- Exercise requirements
Copy, from the entries below, each line in which the string "dielectric" appears.

- The records
+ + + + + + +
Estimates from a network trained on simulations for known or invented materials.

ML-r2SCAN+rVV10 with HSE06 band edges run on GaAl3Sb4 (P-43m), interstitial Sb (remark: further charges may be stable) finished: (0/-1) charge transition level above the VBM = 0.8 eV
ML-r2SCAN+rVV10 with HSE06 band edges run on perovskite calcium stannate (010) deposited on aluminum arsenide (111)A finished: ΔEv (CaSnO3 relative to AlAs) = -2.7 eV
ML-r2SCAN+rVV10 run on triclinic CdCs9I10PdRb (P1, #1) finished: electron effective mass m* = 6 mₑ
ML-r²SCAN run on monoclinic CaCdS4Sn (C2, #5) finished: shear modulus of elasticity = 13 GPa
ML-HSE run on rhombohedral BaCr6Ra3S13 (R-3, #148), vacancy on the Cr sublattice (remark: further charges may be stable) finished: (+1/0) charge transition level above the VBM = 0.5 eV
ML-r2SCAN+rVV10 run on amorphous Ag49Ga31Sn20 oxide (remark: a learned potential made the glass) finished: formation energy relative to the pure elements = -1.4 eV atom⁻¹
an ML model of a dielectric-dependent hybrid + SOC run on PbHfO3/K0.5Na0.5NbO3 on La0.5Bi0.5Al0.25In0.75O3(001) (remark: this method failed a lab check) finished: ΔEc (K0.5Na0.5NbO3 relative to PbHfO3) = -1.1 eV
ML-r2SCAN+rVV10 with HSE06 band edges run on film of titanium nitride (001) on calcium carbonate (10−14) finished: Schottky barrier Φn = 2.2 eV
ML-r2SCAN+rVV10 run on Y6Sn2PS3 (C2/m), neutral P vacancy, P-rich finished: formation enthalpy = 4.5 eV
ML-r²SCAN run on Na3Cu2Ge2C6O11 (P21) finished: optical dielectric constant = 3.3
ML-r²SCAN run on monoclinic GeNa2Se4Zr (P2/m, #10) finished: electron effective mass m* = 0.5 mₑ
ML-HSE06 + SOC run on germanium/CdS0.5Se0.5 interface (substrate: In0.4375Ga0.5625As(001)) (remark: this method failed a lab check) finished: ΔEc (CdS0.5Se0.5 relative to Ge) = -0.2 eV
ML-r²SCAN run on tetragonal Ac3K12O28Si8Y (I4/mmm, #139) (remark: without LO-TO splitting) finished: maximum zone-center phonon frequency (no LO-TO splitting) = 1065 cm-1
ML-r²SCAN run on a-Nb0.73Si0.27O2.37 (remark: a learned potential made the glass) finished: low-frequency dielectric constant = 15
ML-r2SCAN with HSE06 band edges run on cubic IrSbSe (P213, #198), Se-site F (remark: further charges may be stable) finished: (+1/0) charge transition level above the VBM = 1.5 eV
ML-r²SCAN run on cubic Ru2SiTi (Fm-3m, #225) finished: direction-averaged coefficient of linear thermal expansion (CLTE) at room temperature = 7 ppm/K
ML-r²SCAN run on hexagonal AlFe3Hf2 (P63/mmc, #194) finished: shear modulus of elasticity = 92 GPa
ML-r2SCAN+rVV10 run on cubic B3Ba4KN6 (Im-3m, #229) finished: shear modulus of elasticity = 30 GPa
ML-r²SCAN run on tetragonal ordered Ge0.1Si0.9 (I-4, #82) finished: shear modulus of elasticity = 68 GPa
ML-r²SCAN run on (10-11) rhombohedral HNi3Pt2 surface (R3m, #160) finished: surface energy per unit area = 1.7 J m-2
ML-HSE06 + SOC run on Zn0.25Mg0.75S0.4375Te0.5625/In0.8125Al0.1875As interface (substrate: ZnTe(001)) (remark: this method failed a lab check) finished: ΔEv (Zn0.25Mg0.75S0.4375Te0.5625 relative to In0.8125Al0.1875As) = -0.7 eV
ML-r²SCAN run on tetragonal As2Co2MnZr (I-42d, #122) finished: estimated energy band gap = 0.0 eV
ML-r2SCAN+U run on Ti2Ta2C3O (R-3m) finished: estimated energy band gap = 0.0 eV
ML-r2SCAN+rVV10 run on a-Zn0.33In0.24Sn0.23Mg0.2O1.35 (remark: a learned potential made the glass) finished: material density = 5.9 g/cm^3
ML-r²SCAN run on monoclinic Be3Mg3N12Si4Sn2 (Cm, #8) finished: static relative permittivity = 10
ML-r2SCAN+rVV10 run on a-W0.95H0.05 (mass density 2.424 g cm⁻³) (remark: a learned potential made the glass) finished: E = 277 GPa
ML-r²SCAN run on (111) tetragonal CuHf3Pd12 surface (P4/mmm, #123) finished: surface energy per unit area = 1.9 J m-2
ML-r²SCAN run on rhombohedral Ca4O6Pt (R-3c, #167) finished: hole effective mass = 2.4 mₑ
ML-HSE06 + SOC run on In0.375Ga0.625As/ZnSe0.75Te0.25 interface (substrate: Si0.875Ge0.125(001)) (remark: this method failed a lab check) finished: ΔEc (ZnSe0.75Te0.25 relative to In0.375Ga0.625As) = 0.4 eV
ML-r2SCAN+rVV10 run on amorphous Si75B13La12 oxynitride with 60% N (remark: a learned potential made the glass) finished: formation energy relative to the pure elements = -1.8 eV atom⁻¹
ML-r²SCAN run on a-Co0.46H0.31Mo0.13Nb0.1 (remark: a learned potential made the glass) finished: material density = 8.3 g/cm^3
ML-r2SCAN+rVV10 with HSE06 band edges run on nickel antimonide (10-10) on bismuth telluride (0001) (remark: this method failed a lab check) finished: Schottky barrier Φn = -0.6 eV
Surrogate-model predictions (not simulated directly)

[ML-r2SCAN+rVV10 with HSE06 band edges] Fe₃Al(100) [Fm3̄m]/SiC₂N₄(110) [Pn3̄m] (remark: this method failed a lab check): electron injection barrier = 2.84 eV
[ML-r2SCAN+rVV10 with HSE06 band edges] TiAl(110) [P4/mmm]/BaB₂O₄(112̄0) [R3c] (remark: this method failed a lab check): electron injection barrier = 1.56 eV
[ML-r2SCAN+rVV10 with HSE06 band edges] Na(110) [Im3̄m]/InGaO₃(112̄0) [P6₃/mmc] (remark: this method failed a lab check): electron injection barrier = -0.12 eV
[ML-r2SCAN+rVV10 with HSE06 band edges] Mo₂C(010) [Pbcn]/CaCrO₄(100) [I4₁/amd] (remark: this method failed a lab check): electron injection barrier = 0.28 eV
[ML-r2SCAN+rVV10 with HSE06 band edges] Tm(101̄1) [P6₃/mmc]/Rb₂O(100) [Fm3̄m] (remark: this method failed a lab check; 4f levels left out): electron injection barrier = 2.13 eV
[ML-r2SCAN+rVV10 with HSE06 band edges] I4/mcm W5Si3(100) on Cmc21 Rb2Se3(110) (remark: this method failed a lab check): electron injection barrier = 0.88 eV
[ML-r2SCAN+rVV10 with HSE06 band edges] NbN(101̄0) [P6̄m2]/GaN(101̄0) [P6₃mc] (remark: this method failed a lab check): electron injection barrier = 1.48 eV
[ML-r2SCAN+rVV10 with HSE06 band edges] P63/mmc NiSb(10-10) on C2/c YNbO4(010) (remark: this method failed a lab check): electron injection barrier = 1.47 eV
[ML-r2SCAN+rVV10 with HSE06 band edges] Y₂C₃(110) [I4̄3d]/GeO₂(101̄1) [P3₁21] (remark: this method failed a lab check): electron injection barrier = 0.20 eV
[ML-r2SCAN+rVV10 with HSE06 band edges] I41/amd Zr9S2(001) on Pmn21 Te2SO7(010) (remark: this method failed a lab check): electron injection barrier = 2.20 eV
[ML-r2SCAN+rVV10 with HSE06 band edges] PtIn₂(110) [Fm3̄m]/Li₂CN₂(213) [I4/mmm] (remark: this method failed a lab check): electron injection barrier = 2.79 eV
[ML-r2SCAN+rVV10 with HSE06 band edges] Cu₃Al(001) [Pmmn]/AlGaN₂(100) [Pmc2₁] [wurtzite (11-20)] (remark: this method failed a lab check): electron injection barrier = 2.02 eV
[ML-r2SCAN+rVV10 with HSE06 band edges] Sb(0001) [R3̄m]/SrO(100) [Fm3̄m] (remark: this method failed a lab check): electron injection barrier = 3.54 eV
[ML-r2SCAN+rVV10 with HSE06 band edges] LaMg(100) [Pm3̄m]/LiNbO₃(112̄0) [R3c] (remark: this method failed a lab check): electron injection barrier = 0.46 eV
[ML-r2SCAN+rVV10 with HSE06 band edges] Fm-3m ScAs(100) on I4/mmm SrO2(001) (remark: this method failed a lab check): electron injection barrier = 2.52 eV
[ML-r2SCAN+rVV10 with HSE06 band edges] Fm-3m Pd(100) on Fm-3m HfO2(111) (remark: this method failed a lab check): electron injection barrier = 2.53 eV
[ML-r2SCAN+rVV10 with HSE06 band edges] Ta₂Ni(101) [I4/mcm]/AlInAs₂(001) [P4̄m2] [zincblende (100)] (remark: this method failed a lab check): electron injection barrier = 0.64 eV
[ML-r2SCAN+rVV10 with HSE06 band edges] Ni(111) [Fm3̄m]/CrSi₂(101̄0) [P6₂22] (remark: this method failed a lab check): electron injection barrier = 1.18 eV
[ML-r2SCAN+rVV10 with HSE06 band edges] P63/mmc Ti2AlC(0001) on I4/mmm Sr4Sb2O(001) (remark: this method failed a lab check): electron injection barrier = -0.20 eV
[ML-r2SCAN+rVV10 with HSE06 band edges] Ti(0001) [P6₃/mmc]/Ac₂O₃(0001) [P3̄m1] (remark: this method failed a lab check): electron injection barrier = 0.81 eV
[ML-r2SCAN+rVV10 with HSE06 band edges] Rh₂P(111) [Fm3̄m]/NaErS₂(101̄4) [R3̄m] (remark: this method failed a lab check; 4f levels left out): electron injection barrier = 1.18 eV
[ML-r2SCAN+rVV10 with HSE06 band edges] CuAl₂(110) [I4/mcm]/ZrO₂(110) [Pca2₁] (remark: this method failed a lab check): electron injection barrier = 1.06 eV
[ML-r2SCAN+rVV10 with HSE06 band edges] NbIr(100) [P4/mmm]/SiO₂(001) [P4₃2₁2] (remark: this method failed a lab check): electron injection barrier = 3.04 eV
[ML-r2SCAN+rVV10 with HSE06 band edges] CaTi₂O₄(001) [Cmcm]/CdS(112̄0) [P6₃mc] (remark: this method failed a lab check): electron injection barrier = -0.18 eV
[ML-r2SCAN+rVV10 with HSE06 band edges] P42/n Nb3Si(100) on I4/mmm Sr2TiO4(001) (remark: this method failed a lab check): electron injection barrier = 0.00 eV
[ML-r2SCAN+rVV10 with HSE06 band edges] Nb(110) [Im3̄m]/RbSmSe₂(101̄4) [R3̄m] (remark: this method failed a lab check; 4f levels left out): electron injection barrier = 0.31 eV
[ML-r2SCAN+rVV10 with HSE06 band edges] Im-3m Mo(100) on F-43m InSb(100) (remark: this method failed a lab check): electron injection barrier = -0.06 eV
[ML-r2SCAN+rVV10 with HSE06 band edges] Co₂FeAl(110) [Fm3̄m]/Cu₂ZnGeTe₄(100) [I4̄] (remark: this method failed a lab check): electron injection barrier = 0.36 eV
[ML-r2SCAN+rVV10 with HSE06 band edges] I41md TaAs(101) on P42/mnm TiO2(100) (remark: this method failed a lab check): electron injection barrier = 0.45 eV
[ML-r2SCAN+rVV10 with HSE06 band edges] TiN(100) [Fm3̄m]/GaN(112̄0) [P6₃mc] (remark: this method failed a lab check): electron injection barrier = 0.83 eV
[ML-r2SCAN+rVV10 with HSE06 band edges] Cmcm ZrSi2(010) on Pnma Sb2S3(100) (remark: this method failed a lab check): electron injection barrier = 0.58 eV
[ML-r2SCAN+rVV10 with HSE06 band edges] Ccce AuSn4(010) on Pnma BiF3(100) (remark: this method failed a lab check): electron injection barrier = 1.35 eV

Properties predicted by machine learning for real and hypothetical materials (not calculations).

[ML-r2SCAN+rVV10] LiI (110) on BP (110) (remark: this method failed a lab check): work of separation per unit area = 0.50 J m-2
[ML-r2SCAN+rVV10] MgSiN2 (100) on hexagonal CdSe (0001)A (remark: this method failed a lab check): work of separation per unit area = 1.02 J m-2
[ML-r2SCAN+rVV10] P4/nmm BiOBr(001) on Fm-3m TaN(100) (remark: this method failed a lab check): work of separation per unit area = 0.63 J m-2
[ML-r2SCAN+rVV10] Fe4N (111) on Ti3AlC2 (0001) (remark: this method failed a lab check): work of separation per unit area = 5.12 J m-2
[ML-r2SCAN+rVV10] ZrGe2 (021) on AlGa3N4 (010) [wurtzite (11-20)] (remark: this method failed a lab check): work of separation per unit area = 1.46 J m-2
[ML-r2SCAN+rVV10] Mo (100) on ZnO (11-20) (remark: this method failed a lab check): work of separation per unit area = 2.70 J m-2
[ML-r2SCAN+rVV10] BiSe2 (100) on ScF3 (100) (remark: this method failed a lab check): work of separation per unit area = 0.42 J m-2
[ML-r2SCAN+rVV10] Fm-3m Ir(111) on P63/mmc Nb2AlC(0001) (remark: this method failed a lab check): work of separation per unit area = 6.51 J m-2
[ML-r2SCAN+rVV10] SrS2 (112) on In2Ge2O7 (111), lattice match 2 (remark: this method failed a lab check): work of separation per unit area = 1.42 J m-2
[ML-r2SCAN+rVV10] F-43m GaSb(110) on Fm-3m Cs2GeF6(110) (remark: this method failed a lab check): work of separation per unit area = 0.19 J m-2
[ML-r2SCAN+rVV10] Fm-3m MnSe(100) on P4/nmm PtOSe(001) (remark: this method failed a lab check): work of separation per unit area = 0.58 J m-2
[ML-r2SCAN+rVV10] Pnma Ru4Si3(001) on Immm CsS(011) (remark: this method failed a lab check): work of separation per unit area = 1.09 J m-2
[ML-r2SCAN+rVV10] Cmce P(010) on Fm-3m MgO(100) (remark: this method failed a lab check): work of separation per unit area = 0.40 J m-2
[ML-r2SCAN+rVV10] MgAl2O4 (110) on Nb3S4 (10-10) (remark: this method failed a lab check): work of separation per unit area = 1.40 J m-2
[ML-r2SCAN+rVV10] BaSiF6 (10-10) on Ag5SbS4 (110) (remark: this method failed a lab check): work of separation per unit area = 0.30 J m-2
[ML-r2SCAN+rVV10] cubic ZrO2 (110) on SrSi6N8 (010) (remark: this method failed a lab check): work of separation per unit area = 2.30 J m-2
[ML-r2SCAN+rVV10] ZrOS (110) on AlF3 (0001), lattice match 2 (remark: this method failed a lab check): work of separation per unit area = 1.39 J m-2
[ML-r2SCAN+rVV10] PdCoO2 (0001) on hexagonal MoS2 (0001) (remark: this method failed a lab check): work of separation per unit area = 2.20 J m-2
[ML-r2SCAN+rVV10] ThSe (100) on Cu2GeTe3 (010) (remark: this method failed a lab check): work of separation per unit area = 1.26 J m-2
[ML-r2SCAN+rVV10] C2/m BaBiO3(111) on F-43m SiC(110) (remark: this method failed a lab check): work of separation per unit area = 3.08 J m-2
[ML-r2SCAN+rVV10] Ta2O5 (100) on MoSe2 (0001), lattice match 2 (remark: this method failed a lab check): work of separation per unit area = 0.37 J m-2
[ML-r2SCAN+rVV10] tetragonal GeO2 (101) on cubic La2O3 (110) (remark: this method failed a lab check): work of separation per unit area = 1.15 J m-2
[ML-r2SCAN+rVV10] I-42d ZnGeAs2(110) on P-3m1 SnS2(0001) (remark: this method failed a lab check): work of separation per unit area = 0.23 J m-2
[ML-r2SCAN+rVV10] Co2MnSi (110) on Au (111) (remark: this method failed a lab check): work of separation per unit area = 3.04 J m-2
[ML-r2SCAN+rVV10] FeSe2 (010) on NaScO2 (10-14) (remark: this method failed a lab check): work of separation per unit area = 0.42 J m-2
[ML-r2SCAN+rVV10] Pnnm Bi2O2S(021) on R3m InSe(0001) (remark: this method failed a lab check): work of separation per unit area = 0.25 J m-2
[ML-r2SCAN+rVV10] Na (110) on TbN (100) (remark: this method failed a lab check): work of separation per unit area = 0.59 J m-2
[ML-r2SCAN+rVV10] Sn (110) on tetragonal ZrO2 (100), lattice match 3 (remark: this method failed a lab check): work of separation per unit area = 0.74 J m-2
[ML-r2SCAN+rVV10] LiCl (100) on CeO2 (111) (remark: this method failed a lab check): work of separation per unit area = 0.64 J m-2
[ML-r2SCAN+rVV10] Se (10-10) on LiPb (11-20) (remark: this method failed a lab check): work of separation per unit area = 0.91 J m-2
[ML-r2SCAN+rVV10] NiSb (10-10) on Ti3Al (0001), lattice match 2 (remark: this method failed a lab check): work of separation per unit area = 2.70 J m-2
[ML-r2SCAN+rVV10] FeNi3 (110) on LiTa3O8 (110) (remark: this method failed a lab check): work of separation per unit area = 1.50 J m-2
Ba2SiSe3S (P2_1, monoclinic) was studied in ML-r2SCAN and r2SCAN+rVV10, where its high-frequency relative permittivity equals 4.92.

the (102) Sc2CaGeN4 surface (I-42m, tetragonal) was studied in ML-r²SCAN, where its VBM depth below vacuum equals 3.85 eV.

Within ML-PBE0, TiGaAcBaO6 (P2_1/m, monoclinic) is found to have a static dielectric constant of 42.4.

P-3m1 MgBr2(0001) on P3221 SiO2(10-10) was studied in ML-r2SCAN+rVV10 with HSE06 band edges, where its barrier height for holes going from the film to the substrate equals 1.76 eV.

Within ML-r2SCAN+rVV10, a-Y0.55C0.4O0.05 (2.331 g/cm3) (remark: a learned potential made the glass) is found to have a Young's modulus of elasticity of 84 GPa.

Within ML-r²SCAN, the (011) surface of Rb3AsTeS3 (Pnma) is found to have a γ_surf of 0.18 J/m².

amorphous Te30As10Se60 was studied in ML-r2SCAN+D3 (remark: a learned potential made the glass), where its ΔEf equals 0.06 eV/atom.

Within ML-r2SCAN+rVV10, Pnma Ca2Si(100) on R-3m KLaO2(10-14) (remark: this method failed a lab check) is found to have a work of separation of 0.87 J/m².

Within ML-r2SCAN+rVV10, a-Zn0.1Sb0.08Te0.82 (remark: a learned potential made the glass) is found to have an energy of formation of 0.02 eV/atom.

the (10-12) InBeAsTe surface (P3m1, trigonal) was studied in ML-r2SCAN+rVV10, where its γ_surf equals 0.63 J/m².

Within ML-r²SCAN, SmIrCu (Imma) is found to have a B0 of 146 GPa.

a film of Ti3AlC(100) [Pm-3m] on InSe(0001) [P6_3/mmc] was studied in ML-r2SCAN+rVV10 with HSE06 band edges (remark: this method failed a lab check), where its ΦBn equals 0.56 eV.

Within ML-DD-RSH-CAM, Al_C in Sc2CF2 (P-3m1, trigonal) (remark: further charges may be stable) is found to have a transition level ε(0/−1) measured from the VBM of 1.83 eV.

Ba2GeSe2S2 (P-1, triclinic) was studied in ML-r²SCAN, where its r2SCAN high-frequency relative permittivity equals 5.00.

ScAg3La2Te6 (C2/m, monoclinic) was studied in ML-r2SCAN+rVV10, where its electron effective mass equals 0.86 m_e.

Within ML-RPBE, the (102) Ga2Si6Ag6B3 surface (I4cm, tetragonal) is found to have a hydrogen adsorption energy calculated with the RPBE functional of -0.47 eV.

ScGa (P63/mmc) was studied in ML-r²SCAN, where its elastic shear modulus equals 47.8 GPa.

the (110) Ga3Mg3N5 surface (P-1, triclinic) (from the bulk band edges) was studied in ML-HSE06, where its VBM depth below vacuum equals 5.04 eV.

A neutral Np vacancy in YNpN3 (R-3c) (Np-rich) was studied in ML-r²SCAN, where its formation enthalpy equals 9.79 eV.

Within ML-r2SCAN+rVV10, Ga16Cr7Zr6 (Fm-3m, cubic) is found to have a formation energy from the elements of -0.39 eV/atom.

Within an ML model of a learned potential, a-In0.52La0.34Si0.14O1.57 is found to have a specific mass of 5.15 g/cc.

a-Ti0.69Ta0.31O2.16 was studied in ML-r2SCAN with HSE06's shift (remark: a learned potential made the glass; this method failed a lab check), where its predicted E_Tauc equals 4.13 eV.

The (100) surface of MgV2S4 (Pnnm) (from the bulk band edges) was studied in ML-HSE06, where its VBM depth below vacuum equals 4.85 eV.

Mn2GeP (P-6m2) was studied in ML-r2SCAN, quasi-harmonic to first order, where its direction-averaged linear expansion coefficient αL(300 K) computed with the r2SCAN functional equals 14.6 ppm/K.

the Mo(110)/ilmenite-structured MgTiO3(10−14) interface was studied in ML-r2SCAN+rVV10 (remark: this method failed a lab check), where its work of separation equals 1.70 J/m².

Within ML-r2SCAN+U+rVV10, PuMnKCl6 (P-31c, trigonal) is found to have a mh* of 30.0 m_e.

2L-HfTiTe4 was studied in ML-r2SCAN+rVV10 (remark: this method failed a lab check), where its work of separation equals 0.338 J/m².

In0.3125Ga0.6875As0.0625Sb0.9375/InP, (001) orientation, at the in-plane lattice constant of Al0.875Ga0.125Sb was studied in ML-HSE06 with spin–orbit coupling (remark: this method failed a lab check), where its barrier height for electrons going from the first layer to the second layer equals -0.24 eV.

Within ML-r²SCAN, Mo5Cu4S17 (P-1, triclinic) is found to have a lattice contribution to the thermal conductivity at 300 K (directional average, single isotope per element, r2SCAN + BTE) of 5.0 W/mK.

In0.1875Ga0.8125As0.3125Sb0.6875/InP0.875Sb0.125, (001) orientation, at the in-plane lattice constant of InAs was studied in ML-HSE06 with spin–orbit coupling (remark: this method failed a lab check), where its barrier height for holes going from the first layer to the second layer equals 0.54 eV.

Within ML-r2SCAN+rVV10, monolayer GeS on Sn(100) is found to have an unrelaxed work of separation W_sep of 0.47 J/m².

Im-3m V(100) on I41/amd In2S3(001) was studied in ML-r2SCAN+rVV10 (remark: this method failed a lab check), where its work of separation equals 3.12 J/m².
+ + + + + + +
- Exercise solution
an ML model of a dielectric-dependent hybrid + SOC run on PbHfO3/K0.5Na0.5NbO3 on La0.5Bi0.5Al0.25In0.75O3(001) (remark: this method failed a lab check) finished: ΔEc (K0.5Na0.5NbO3 relative to PbHfO3) = -1.1 eV
ML-r²SCAN run on Na3Cu2Ge2C6O11 (P21) finished: optical dielectric constant = 3.3
ML-r²SCAN run on a-Nb0.73Si0.27O2.37 (remark: a learned potential made the glass) finished: low-frequency dielectric constant = 15
Within ML-PBE0, TiGaAcBaO6 (P2_1/m, monoclinic) is found to have a static dielectric constant of 42.4.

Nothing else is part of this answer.